### [WORK INSTRUCTIONS]
Quote the records below word for word, please, from the very first line through the one that contains "atomic volume change ΔΩ/Ω_0: -0.911 %", and nothing beyond it.
╭──
Computed values

In5Al2As7 [P1, triclinic]
functional: r²SCAN
cell length a: 4.227 Å
lattice parameter b: 7.319 Å
lattice parameter c: 12.68 Å

La6CoTe2 [P31m, trigonal]
functional: GGA-PBEsol
cell length a: 8.680 Å
lattice parameter c: 3.936 Å

VNi3Se4 [P-43m, cubic], Mn-for-vanadium substitution (Mn_V), 1 of 4 replaced
functional: r²SCAN
cell length a: 5.409 Å
mean dopant–neighbour distance over the 4 closest atoms: 2.345 Å

NbVO5 [Pnma], Ge substituting for Nb, 1 in 4
functional: r²SCAN
cell length a: 11.78 Å
lattice parameter b: 5.486 Å
lattice parameter c: 6.886 Å
mean dopant–neighbour distance over the 6 closest atoms: 1.867 Å
atomic volume change ΔΩ/Ω_0: -3.622 %

BaMg4Ge2Si [P4/mmm, tetragonal]
functional: r²SCAN
cell length a: 4.622 Å
lattice parameter c: 8.713 Å

AgGa2Se4 [P-42m, tetragonal]
functional: r²SCAN
cell length a: 5.314 Å
lattice parameter c: 6.316 Å

Ru9Ir7 [P3m1, trigonal], Au-for-Ru substitution (Au_Ru) (site 8 of 9), doped with 3.7% gold
functional: r²SCAN
cell length a: 2.718 Å
lattice parameter c: 34.74 Å
mean dopant–neighbour distance over the 12 closest atoms: 2.741 Å
atomic volume change ΔΩ/Ω_0: 0.551 %

HfNb2P [Cmcm, orthorhombic], Ti-for-Hf substitution (Ti_Hf), 1 of 6 replaced
functional: r²SCAN
cell length a: 3.499 Å
lattice parameter b: 9.853 Å
lattice parameter c: 8.011 Å
mean dopant–neighbour distance over the 15 closest atoms: 3.112 Å
atomic volume change ΔΩ/Ω_0: -0.911 %

VCo7 [P-6m2, hexagonal]
functional: r²SCAN
remark: doubtful
cell length a: 4.994 Å
lattice parameter c: 4.020 Å

Fr3K2AgSb2 [R-3m, rhombohedral]
functional: r²SCAN
cell length a: 6.349 Å
lattice parameter c: 29.79 Å

LaPtBi [P63mc, hexagonal]
functional: r²SCAN
cell length a: 4.712 Å
lattice parameter c: 8.298 Å
volumetric mass density: 11.30 g/cm3
average nearest-neighbor distance ⟨d_NN⟩: 2.905 Å
closest atom–atom distance: 2.782 Å

SnSSe [F-43m, cubic], Br-for-S substitution (Br_S), 1 of 16 replaced
functional: r²SCAN
cell length a: 10.71 Å
mean dopant–neighbour distance over the 3 closest atoms: 2.912 Å
atomic volume change ΔΩ/Ω_0: 0.347 %

La2FeCoCGe2 [Cm, monoclinic]
functional: GGA-PBEsol
cell length a: 10.94 Å
lattice parameter b: 4.025 Å
lattice parameter c: 7.117 Å
volumetric mass density: 7.383 g/cm3
average nearest-neighbor distance ⟨d_NN⟩: 2.199 Å
lattice angle β of the conventional cell: 127.9 °

Ti2N2S [P63/mmc], Sb substituting for S, 1 in 6
functional: r²SCAN
cell length a: 3.397 Å
lattice parameter c: 12.49 Å
mean dopant–neighbour distance over the 12 closest atoms: 2.955 Å
atomic volume change ΔΩ/Ω_0: 3.428 %

Mn2FeAl [Fm-3m, cubic]
functional: GGA-PBEsol
remark: not the ground state
cell length a: 5.788 Å
volumetric mass density: 6.603 g/cm3
average nearest-neighbor distance ⟨d_NN⟩: 2.506 Å
avg. distance from Fe to its 8 NNs: 2.506 Å

scheelite-type BaWO4, Mn-for-W substitution (Mn_W), 1 of 4 replaced
functional: r²SCAN
cell length a: 5.580 Å
lattice parameter c: 12.80 Å
mean dopant–neighbour distance over the 4 closest atoms: 1.645 Å
atomic volume change ΔΩ/Ω_0: -1.337 %

ZrPtSi [P63mc, hexagonal]
functional: r²SCAN
cell length a: 4.219 Å
lattice parameter c: 6.693 Å
volumetric mass density: 10.12 g/cm3
average nearest-neighbor distance ⟨d_NN⟩: 2.583 Å
closest atom–atom distance: 2.515 Å

PdAu2Cu2Zn2 [C2/m, monoclinic], In-for-Zn substitution (In_Zn), 1 of 8 replaced
functional: r²SCAN
cell length a: 8.612 Å
lattice parameter b: 3.762 Å
lattice parameter c: 6.398 Å
mean dopant–neighbour distance over the 12 closest atoms: 2.791 Å
atomic volume change ΔΩ/Ω_0: 1.782 %

Sr2AlNbO6 [I4/m]
functional: GGA-PBEsol
cell length a: 5.486 Å
lattice parameter c: 7.774 Å

Hf3IrAu2Al3 [P31m, trigonal]
functional: r²SCAN
cell length a: 6.708 Å
lattice parameter c: 4.099 Å

Hf2Ta2S3Se5 [Pm, monoclinic]
functional: r²SCAN+D3(BJ)
cell length a: 6.124 Å
lattice parameter b: 3.559 Å
lattice parameter c: 12.35 Å
volumetric mass density: 7.463 g/cm3
average nearest-neighbor distance ⟨d_NN⟩: 2.549 Å
lattice angle β of the conventional cell: 90.13 °

Pd3Sb2 [Ibam, orthorhombic]
functional: r²SCAN
cell length a: 6.601 Å
lattice parameter b: 10.91 Å
lattice parameter c: 5.314 Å
volumetric mass density: 9.764 g/cm3
average nearest-neighbor distance ⟨d_NN⟩: 2.643 Å
closest atom–atom distance: 2.640 Å

TiV3C2P2 [P3m1, trigonal], S-for-P substitution (S_P) (next to 3 Ti and 3 V), 1 of 8 replaced
functional: r²SCAN
cell length a: 3.101 Å
lattice parameter c: 10.93 Å
mean dopant–neighbour distance over the 6 closest atoms: 2.466 Å
atomic volume change ΔΩ/Ω_0: 0.074 %

SrGeN2 [I-42d, tetragonal]
functional: r²SCAN
cell length a: 5.657 Å
lattice parameter c: 7.192 Å

BaMgZnGa2 [I-4m2], Al substituting for Ga, 10% Al
functional: r²SCAN
cell length a: 4.592 Å
lattice parameter c: 11.29 Å
mean dopant–neighbour distance over the 5 closest atoms: 2.742 Å
atomic volume change ΔΩ/Ω_0: 0.531 %

La2RhPtZn4 [Amm2, orthorhombic]
functional: r²SCAN
cell length a: 7.742 Å
lattice parameter b: 4.119 Å
lattice parameter c: 10.01 Å

Mg5Zn [P4/mmm, tetragonal]
functional: r²SCAN
cell length a: 3.162 Å
lattice parameter c: 12.57 Å
volumetric mass density: 2.470 g/cm3
average nearest-neighbor distance ⟨d_NN⟩: 2.998 Å
closest atom–atom distance: 2.835 Å

LuNbN2 [P63/mmc]
functional: r²SCAN
cell length a: 3.149 Å
lattice parameter c: 10.90 Å

Ca2InGaN2 [P4mm, tetragonal], Y-for-Ca substitution (Y_Ca) (site 1 of 2), 1 of 8 replaced
functional: r²SCAN
cell length a: 3.613 Å
lattice parameter c: 7.769 Å
mean dopant–neighbour distance over the 5 closest atoms: 2.434 Å
atomic volume change ΔΩ/Ω_0: -0.764 %

NbCo4Al5 [P4/mmm, tetragonal]
functional: r²SCAN
cell length a: 2.830 Å
lattice parameter c: 15.36 Å
volumetric mass density: 6.254 g/cm3
average nearest-neighbor distance ⟨d_NN⟩: 2.484 Å
closest atom–atom distance: 2.442 Å

Te [P212121, orthorhombic], Sb at a substitutional site (Sb_Te) (site 2 of 4), 1 of 32 replaced
functional: r²SCAN
cell length a: 7.558 Å
lattice parameter b: 8.554 Å
lattice parameter c: 9.601 Å
mean dopant–neighbour distance over the 3 closest atoms: 2.966 Å
atomic volume change ΔΩ/Ω_0: -1.349 %

CaAuGa6 [P4/mmm, tetragonal], Cu-for-Au substitution (Cu_Au), 1 of 4 replaced
functional: r²SCAN
cell length a: 4.393 Å
lattice parameter c: 7.963 Å
mean dopant–neighbour distance over the 8 closest atoms: 2.507 Å
atomic volume change ΔΩ/Ω_0: -1.381 %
╰──
### [TASK ANSWER]
Computed values

In5Al2As7 [P1, triclinic]
functional: r²SCAN
cell length a: 4.227 Å
lattice parameter b: 7.319 Å
lattice parameter c: 12.68 Å

La6CoTe2 [P31m, trigonal]
functional: GGA-PBEsol
cell length a: 8.680 Å
lattice parameter c: 3.936 Å

VNi3Se4 [P-43m, cubic], Mn-for-vanadium substitution (Mn_V), 1 of 4 replaced
functional: r²SCAN
cell length a: 5.409 Å
mean dopant–neighbour distance over the 4 closest atoms: 2.345 Å

NbVO5 [Pnma], Ge substituting for Nb, 1 in 4
functional: r²SCAN
cell length a: 11.78 Å
lattice parameter b: 5.486 Å
lattice parameter c: 6.886 Å
mean dopant–neighbour distance over the 6 closest atoms: 1.867 Å
atomic volume change ΔΩ/Ω_0: -3.622 %

BaMg4Ge2Si [P4/mmm, tetragonal]
functional: r²SCAN
cell length a: 4.622 Å
lattice parameter c: 8.713 Å

AgGa2Se4 [P-42m, tetragonal]
functional: r²SCAN
cell length a: 5.314 Å
lattice parameter c: 6.316 Å

Ru9Ir7 [P3m1, trigonal], Au-for-Ru substitution (Au_Ru) (site 8 of 9), doped with 3.7% gold
functional: r²SCAN
cell length a: 2.718 Å
lattice parameter c: 34.74 Å
mean dopant–neighbour distance over the 12 closest atoms: 2.741 Å
atomic volume change ΔΩ/Ω_0: 0.551 %

HfNb2P [Cmcm, orthorhombic], Ti-for-Hf substitution (Ti_Hf), 1 of 6 replaced
functional: r²SCAN
cell length a: 3.499 Å
lattice parameter b: 9.853 Å
lattice parameter c: 8.011 Å
mean dopant–neighbour distance over the 15 closest atoms: 3.112 Å
atomic volume change ΔΩ/Ω_0: -0.911 %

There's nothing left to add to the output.